■ **Prompt**:
Among the entries below, which lines include the string "that"? Show each one.

Supplied material section start

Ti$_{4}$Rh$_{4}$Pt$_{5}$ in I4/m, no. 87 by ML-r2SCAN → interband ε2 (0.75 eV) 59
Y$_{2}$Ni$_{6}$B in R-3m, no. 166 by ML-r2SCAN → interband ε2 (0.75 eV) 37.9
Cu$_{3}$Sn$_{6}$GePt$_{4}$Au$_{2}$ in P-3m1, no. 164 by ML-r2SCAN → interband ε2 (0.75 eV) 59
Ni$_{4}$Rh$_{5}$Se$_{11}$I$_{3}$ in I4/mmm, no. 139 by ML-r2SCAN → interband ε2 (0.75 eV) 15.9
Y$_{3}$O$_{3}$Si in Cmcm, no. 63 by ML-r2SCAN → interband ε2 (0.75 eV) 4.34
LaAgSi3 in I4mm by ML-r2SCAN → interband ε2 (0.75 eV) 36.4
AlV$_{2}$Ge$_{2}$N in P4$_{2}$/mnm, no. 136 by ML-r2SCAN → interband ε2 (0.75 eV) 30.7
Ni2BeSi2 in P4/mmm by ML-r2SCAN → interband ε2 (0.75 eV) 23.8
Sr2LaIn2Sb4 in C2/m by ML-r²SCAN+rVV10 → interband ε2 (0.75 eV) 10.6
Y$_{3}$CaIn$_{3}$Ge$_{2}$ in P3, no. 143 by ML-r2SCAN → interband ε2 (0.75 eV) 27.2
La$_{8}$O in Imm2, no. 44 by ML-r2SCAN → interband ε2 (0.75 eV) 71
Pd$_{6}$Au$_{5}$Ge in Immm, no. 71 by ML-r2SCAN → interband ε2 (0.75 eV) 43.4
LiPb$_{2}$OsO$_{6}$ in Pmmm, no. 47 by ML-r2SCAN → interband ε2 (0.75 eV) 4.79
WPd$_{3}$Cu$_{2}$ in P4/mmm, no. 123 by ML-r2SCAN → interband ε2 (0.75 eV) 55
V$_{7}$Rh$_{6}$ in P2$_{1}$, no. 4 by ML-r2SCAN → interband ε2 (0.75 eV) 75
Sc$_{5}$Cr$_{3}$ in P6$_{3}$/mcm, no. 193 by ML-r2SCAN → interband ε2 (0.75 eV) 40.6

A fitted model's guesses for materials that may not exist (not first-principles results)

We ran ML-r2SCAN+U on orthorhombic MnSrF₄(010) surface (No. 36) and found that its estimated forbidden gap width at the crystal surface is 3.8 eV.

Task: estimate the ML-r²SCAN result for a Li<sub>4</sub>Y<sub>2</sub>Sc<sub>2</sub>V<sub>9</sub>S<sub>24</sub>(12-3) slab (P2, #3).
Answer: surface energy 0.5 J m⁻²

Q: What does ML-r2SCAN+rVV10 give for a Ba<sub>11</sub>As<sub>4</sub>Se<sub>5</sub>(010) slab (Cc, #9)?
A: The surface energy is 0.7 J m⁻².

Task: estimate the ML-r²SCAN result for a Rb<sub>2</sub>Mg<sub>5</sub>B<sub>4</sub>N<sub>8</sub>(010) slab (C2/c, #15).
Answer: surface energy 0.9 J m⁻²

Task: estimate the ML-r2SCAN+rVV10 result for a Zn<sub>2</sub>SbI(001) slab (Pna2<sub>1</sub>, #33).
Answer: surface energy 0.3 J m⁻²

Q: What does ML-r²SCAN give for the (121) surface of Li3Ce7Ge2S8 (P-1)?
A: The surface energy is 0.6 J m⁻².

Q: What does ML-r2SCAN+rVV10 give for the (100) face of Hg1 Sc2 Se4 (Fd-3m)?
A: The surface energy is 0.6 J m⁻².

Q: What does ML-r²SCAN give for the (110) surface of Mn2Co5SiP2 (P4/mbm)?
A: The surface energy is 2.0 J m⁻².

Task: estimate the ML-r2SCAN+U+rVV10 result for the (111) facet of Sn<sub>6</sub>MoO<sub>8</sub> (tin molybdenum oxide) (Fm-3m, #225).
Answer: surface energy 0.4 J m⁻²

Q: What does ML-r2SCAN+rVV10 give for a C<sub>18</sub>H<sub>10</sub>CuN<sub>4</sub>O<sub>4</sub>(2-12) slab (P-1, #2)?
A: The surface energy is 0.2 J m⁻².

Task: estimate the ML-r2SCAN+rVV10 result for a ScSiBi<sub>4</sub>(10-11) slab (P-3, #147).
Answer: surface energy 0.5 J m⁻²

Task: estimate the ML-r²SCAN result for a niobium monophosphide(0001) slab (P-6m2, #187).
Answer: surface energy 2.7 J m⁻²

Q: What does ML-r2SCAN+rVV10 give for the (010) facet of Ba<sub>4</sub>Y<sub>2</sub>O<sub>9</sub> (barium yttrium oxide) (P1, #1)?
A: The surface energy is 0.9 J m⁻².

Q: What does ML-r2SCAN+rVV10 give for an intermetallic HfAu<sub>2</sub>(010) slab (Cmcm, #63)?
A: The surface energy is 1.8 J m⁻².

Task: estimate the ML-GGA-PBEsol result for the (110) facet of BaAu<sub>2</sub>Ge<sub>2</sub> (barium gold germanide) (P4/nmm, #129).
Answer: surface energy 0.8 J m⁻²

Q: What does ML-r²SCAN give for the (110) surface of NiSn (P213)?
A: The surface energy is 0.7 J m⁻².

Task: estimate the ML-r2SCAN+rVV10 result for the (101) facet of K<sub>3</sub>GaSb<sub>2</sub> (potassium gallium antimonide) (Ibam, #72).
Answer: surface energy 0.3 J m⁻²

Supplied material section end

■ **Answer to the problem**:
A fitted model's guesses for materials that may not exist (not first-principles results)
We ran ML-r2SCAN+U on orthorhombic MnSrF₄(010) surface (No. 36) and found that its estimated forbidden gap width at the crystal surface is 3.8 eV.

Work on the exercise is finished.